Work to complete » The response is to be the full listing, set down exactly.
++++ Records provided ++++
Simulation summary

We ran PBE0-D3(BJ)/SMD//B3LYP-D4 on the Si(SiH$_{3}$)$_{3}$–Cl + H$_{3}$PO$_{4}$ reaction in water (Si–Cl cleavage, cluster model of Si following a halogen etch) (microsolvated by 3 extra waters, 1 mol/L etchant, associative route) (remark: this method missed its lab check; no saddle was found, so a constrained structure stands in for it) and found that its G$_{rel}$(TS2) at 25 °C (Si–Cl bond rupture, isolated reactants = 0) is 73.1 kJ mol⁻¹.
When HF$_{2}$⁻-induced rupture of the Ge–Ge bond in the model SiGe cluster GeH(SiH$_{3}$)$_{2}$-GeH$_{3}$ in water (direct mechanism with no adduct intermediate, 3 additional explicit waters, etchant concentration 1 mol/L) is calculated with PBE0-D3(BJ)/SMD//B3LYP-D4 (remark: this method missed its lab check; no saddle was found, so a constrained structure stands in for it; a structure keeps a stray imaginary mode), the ΔG(TS2, Ge–O formation + H transfer) vs. separated reactants at 25 °C is 168.0 kJ mol⁻¹.
We ran ωB97M-V/C-PCM//B3LYP-D4 on ethylenediamine-assisted hydrolysis of the Si–Ge bond in SiH$_{2}$(GeH$_{3}$)-GeH$_{3}$ (SiGe cluster model) in aqueous solution (microsolvated by 3 extra waters, 1 mol/L etchant, associative route) (remark: this method missed its lab check; no saddle was found, so a constrained structure stands in for it) and found that its G$_{rel}$(TS2) at 25 °C (Si–Ge bond rupture, isolated reactants = 0) is 60.2 kJ mol⁻¹.
We ran DLPNO-CCSD(T)/CBS//B3LYP-D4 plus ωB97M-V/SMD solvation on B–N bond cleavage in B(OH)$_{2}$-NHSiH$_{3}$ (a cluster model of SiBN) by F⁻ in aqueous solution (microsolvated by 3 extra waters, 1 mol/L etchant, associative route) (remark: this method missed its lab check; in ωB97M-V/SMD it lies below a neighboring minimum, so is no barrier from that side) and found that its G(TS2) − G(separated reactants) for H transfer at 25 °C is 70.0 kJ mol⁻¹.
When the attack of HF(aq) that breaks the Si–N bond of Si(NH$_{2}$)$_{3}$-NHSi(NH$_{2}$)$_{3}$ (a cluster representing silicon nitride) (microsolvated by 3 extra waters, 1 mol/L etchant, associative route) is calculated with PBE0-D3(BJ)/SMD//B3LYP-D4 (remark: this method missed its lab check; in ωB97M-V/SMD it lies below a neighboring minimum, so is no barrier from that side), the G(TS2) − G(separated reactants) for H transfer at 25 °C is -17.3 kJ mol⁻¹.
When the aqueous cleavage of the Si-O bond of Si(OH)3-OAs(OH)2 (a cluster model of arsenic-doped oxide) by water (in neat water with 3 additional explicit waters, associative route) is calculated with ωB97M-V/C-PCM//B3LYP-D4 (remark: this method missed its lab check; in ωB97M-V/SMD it lies below a neighboring minimum, so is no barrier from that side), the G(TS2) − G(separated reactants) for H transfer at 25 °C is 71.8 kJ mol⁻¹.
We ran ωB97M-V/SMD//B3LYP-D4 on Ge-Si bond breaking by H2O in the water-solvated GeH$_{3}$-SiH$_{3}$ cluster model of SiGe (direct pathway with no adduct intermediate, in pure water, 3 extra water molecules treated explicitly) (remark: this method missed its lab check; in ωB97M-V/SMD it lies below a neighboring minimum, so is no barrier from that side) and found that its ΔG(TS2, 2 H transfers) vs. separated reactants at 25 °C is 177.9 kJ mol⁻¹.
When Ga–P oxidation by Br$_{2}$(aq) in GaP modeled as the GaCl$_{2}$(H$_{2}$O)-PH$_{2}$ cluster (with 3 extra water molecules treated explicitly, 1 mol L⁻¹ etchant, oxidation via a multistep mechanism) is calculated with ωB97M-V/SMD//B3LYP-D4 (remark: this method missed its lab check; in ωB97M-V/SMD it lies below a neighboring minimum, so is no barrier from that side; includes the metal's uptake of water; the metal may hold too few waters), the G$_{rel}$(TS2) at 25 °C (Ga–P bond rupture, isolated reactants = 0) is -147.8 kJ mol⁻¹.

First-principles data

Calculations on C6H4S4 (P-1) (at 1 GPa) with r2SCAN+D3(BJ) yield a hole effective mass (harmonic mean over directions) of 2.093 m_e.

When tetragonal Y₄InN₅ (I4/mmm, no. 139) is calculated with DFT-r2SCAN, the volume per atom is 14.3 Å3/atom.

We ran DFT-r2SCAN on monoclinic ScTiPt₂ (Cm, no. 8) and found that its volume per atom is 17.2 Å3/atom.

Formula  Space group  System  Method  Remark  Work function [eV]
Mn1 Ta2 W1(110) slab  No. 225  4.4 Å thick film  DFT (PBEsol)  -  4.57
Ba1 Ga2 Pt1(11-20) slab  No. 166  4.3 Å thick film  DFT (PBEsol)  -  2.77
Hf5 N6 Y1(010) slab  No. 12  14.5 Å thick film  DFT (PBEsol)  -  3.35
SrMg2Pt  Cmcm  (001) surface, 12.2 Å film  vdW-DF-C09  -  2.68
Ir2 Mg1 Zn6(11-20) slab  No. 166  3.6 Å thick film  DFT (r2SCAN)  -  4.03
Ir1 Si1 Y1(010) slab  No. 62  4.2 Å thick film  TASK  -  1.91
Au2GeBi2  P-1  (001) surface, 9.0 Å film  HSE12s  doubtful  4.02
Al1 Cu1 Ir1 Ti1(110) slab  No. 216  4.3 Å thick film  hybrid DFT (HSE06)  -  4.30
Ni3 V1  -  (10-10) surface slab, roughly 8 Å in thickness, outermost Ni sites occupied by Co  BEEF-vdW  doubtful  4.93
Nb3 Ti3 Zr1  -  (001) surface slab, slab thickness of about 15 Å, indexed in the ordered cell, Zr atoms nearest the surface replaced with Sc  HSE12s  -  3.14
Hf3Zn2In  P4/mmm  (110) surface, 8.5 Å film  HSEsol  -  3.99
Mo2 Nb3 W3(010) slab  No. 71  9.0 Å thick film  HSE12  -  4.71
C2 Ge1 S1 Zr4(11-20) slab  No. 187  8.4 Å thick film  DFT (r2SCAN)  -  3.20
Al1 Au4(001) slab  No. 198  6.9 Å thick film  hybrid DFT (HSE06)  -  4.81
Co4 Mn1 Ni4  -  (100) surface slab, slab thickness of about 11 Å, surface indexed in the ordered cell  hybrid DFT (HSE06)  doubtful  3.96
Ge1 Ru1 Ta1(11-20) slab  No. 187  10.6 Å thick film  WC  -  4.62
Ru2 Y3 Zn1(110) slab  No. 123  9.6 Å thick film  hybrid DFT (HSE06)  -  3.55
Co1 Ni2 Ru1(10-10) slab  No. 166  5.1 Å thick film  hybrid DFT (HSE06)  doubtful  4.38
Zr2Ta3Ge4  P21/c  (010) surface, 6.9 Å film  DFT (PBEsol)  -  3.74
Mo4 Nb1 S1 Se9  -  2D sheet  MGGAC  doubtful  5.89
Pt1 Se4 Y5(100) slab  No. 139  8.0 Å thick film  DFT (PBEsol)  -  3.23
Ni2 Se2 Tl1(101) slab  No. 139  11.0 Å thick film  rVV10  -  4.94
Pd5Zn  P-62m  (10-10) surface, 8.2 Å film  DFT (r2SCAN)  -  4.61
Cu2 Si2 Yb1  -  (100) surface slab, roughly 8 Å in thickness, outermost Cu sites occupied by Ag  SOGGA  -  4.29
++++
Solution for this task »
Simulation summary

We ran PBE0-D3(BJ)/SMD//B3LYP-D4 on the Si(SiH$_{3}$)$_{3}$–Cl + H$_{3}$PO$_{4}$ reaction in water (Si–Cl cleavage, cluster model of Si following a halogen etch) (microsolvated by 3 extra waters, 1 mol/L etchant, associative route) (remark: this method missed its lab check; no saddle was found, so a constrained structure stands in for it) and found that its G$_{rel}$(TS2) at 25 °C (Si–Cl bond rupture, isolated reactants = 0) is 73.1 kJ mol⁻¹.
When HF$_{2}$⁻-induced rupture of the Ge–Ge bond in the model SiGe cluster GeH(SiH$_{3}$)$_{2}$-GeH$_{3}$ in water (direct mechanism with no adduct intermediate, 3 additional explicit waters, etchant concentration 1 mol/L) is calculated with PBE0-D3(BJ)/SMD//B3LYP-D4 (remark: this method missed its lab check; no saddle was found, so a constrained structure stands in for it; a structure keeps a stray imaginary mode), the ΔG(TS2, Ge–O formation + H transfer) vs. separated reactants at 25 °C is 168.0 kJ mol⁻¹.
We ran ωB97M-V/C-PCM//B3LYP-D4 on ethylenediamine-assisted hydrolysis of the Si–Ge bond in SiH$_{2}$(GeH$_{3}$)-GeH$_{3}$ (SiGe cluster model) in aqueous solution (microsolvated by 3 extra waters, 1 mol/L etchant, associative route) (remark: this method missed its lab check; no saddle was found, so a constrained structure stands in for it) and found that its G$_{rel}$(TS2) at 25 °C (Si–Ge bond rupture, isolated reactants = 0) is 60.2 kJ mol⁻¹.
We ran DLPNO-CCSD(T)/CBS//B3LYP-D4 plus ωB97M-V/SMD solvation on B–N bond cleavage in B(OH)$_{2}$-NHSiH$_{3}$ (a cluster model of SiBN) by F⁻ in aqueous solution (microsolvated by 3 extra waters, 1 mol/L etchant, associative route) (remark: this method missed its lab check; in ωB97M-V/SMD it lies below a neighboring minimum, so is no barrier from that side) and found that its G(TS2) − G(separated reactants) for H transfer at 25 °C is 70.0 kJ mol⁻¹.
When the attack of HF(aq) that breaks the Si–N bond of Si(NH$_{2}$)$_{3}$-NHSi(NH$_{2}$)$_{3}$ (a cluster representing silicon nitride) (microsolvated by 3 extra waters, 1 mol/L etchant, associative route) is calculated with PBE0-D3(BJ)/SMD//B3LYP-D4 (remark: this method missed its lab check; in ωB97M-V/SMD it lies below a neighboring minimum, so is no barrier from that side), the G(TS2) − G(separated reactants) for H transfer at 25 °C is -17.3 kJ mol⁻¹.
When the aqueous cleavage of the Si-O bond of Si(OH)3-OAs(OH)2 (a cluster model of arsenic-doped oxide) by water (in neat water with 3 additional explicit waters, associative route) is calculated with ωB97M-V/C-PCM//B3LYP-D4 (remark: this method missed its lab check; in ωB97M-V/SMD it lies below a neighboring minimum, so is no barrier from that side), the G(TS2) − G(separated reactants) for H transfer at 25 °C is 71.8 kJ mol⁻¹.
We ran ωB97M-V/SMD//B3LYP-D4 on Ge-Si bond breaking by H2O in the water-solvated GeH$_{3}$-SiH$_{3}$ cluster model of SiGe (direct pathway with no adduct intermediate, in pure water, 3 extra water molecules treated explicitly) (remark: this method missed its lab check; in ωB97M-V/SMD it lies below a neighboring minimum, so is no barrier from that side) and found that its ΔG(TS2, 2 H transfers) vs. separated reactants at 25 °C is 177.9 kJ mol⁻¹.
When Ga–P oxidation by Br$_{2}$(aq) in GaP modeled as the GaCl$_{2}$(H$_{2}$O)-PH$_{2}$ cluster (with 3 extra water molecules treated explicitly, 1 mol L⁻¹ etchant, oxidation via a multistep mechanism) is calculated with ωB97M-V/SMD//B3LYP-D4 (remark: this method missed its lab check; in ωB97M-V/SMD it lies below a neighboring minimum, so is no barrier from that side; includes the metal's uptake of water; the metal may hold too few waters), the G$_{rel}$(TS2) at 25 °C (Ga–P bond rupture, isolated reactants = 0) is -147.8 kJ mol⁻¹.

First-principles data

Calculations on C6H4S4 (P-1) (at 1 GPa) with r2SCAN+D3(BJ) yield a hole effective mass (harmonic mean over directions) of 2.093 m_e.

When tetragonal Y₄InN₅ (I4/mmm, no. 139) is calculated with DFT-r2SCAN, the volume per atom is 14.3 Å3/atom.

We ran DFT-r2SCAN on monoclinic ScTiPt₂ (Cm, no. 8) and found that its volume per atom is 17.2 Å3/atom.

Formula  Space group  System  Method  Remark  Work function [eV]
Mn1 Ta2 W1(110) slab  No. 225  4.4 Å thick film  DFT (PBEsol)  -  4.57
Ba1 Ga2 Pt1(11-20) slab  No. 166  4.3 Å thick film  DFT (PBEsol)  -  2.77
Hf5 N6 Y1(010) slab  No. 12  14.5 Å thick film  DFT (PBEsol)  -  3.35
SrMg2Pt  Cmcm  (001) surface, 12.2 Å film  vdW-DF-C09  -  2.68
Ir2 Mg1 Zn6(11-20) slab  No. 166  3.6 Å thick film  DFT (r2SCAN)  -  4.03
Ir1 Si1 Y1(010) slab  No. 62  4.2 Å thick film  TASK  -  1.91
Au2GeBi2  P-1  (001) surface, 9.0 Å film  HSE12s  doubtful  4.02
Al1 Cu1 Ir1 Ti1(110) slab  No. 216  4.3 Å thick film  hybrid DFT (HSE06)  -  4.30
Ni3 V1  -  (10-10) surface slab, roughly 8 Å in thickness, outermost Ni sites occupied by Co  BEEF-vdW  doubtful  4.93
Nb3 Ti3 Zr1  -  (001) surface slab, slab thickness of about 15 Å, indexed in the ordered cell, Zr atoms nearest the surface replaced with Sc  HSE12s  -  3.14
Hf3Zn2In  P4/mmm  (110) surface, 8.5 Å film  HSEsol  -  3.99
Mo2 Nb3 W3(010) slab  No. 71  9.0 Å thick film  HSE12  -  4.71
C2 Ge1 S1 Zr4(11-20) slab  No. 187  8.4 Å thick film  DFT (r2SCAN)  -  3.20
Al1 Au4(001) slab  No. 198  6.9 Å thick film  hybrid DFT (HSE06)  -  4.81
Co4 Mn1 Ni4  -  (100) surface slab, slab thickness of about 11 Å, surface indexed in the ordered cell  hybrid DFT (HSE06)  doubtful  3.96
Ge1 Ru1 Ta1(11-20) slab  No. 187  10.6 Å thick film  WC  -  4.62
Ru2 Y3 Zn1(110) slab  No. 123  9.6 Å thick film  hybrid DFT (HSE06)  -  3.55
Co1 Ni2 Ru1(10-10) slab  No. 166  5.1 Å thick film  hybrid DFT (HSE06)  doubtful  4.38
Zr2Ta3Ge4  P21/c  (010) surface, 6.9 Å film  DFT (PBEsol)  -  3.74
Mo4 Nb1 S1 Se9  -  2D sheet  MGGAC  doubtful  5.89
Pt1 Se4 Y5(100) slab  No. 139  8.0 Å thick film  DFT (PBEsol)  -  3.23
Ni2 Se2 Tl1(101) slab  No. 139  11.0 Å thick film  rVV10  -  4.94
Pd5Zn  P-62m  (10-10) surface, 8.2 Å film  DFT (r2SCAN)  -  4.61
Cu2 Si2 Yb1  -  (100) surface slab, roughly 8 Å in thickness, outermost Cu sites occupied by Ag  SOGGA  -  4.29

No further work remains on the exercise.